§ EXERCISE OBJECTIVE
Take the lines below from the first through the one that contains "[r2SCAN] CrPd₆Au₂ [C2/m]" and copy them exactly.

§ Data records
========

DFT results

[HLE17] CuHS [Aem2]: hole mass (harmonic mean over directions) = 0.812 m_e
[GW (G0W0 from r2SCAN)] Rb₂ReCl₆ [Fm3̄m]: onset of strong absorption (10 per μm) = 5.430 eV, reflectance at 589 nm = 7.855 %, refractive index at 589 nm = 1.779, extinction coefficient at 589 nm = 0.000, refractive index at 193 nm = 1.623, extinction coefficient at 193 nm = 0.490
[r2SCAN] CrPd₆Au₂ [C2/m] (remark: not the ground state): density of states within about 0.2 eV of the Fermi level = 1.072 states/eV per atom, spin polarisation near the Fermi level = 40.02 %, largest spin moment on one atom = 3.469 μB
[G0W0+BSE] LiAlSiGeO₆ [P2]: binding energy of the lowest direct exciton = 1.281 eV, energy of the lowest bright exciton = 6.888 eV, refractive index at 589 nm with excitons = 1.543
[r2SCAN+D3(BJ)] C₃₂H₂₂CuN₈O₄S₄ [P1], external pressure of 2 GPa: electron effective mass = 2.55 m_e
[PBEsol] Sb2Al5P4As3 [R3m]: volume = 23.8 Å³/atom
[r2SCAN+D3(BJ)] H₃CdSI₃ [P1]: formation energy = -0.47 eV/atom
[PBEsol] SrO₂ [Pnma], +1.6% equibiaxial strain in (001), other strain components zero: reflectance at 589 nm = 7.878 %, refractive index at 589 nm = 1.780, extinction coefficient at 589 nm = 0.000, refractive index at 193 nm = 2.121, extinction coefficient at 193 nm = 0.272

========

§ WRITTEN RESPONSE
DFT results

[HLE17] CuHS [Aem2]: hole mass (harmonic mean over directions) = 0.812 m_e
[GW (G0W0 from r2SCAN)] Rb₂ReCl₆ [Fm3̄m]: onset of strong absorption (10 per μm) = 5.430 eV, reflectance at 589 nm = 7.855 %, refractive index at 589 nm = 1.779, extinction coefficient at 589 nm = 0.000, refractive index at 193 nm = 1.623, extinction coefficient at 193 nm = 0.490
[r2SCAN] CrPd₆Au₂ [C2/m] (remark: not the ground state): density of states within about 0.2 eV of the Fermi level = 1.072 states/eV per atom, spin polarisation near the Fermi level = 40.02 %, largest spin moment on one atom = 3.469 μB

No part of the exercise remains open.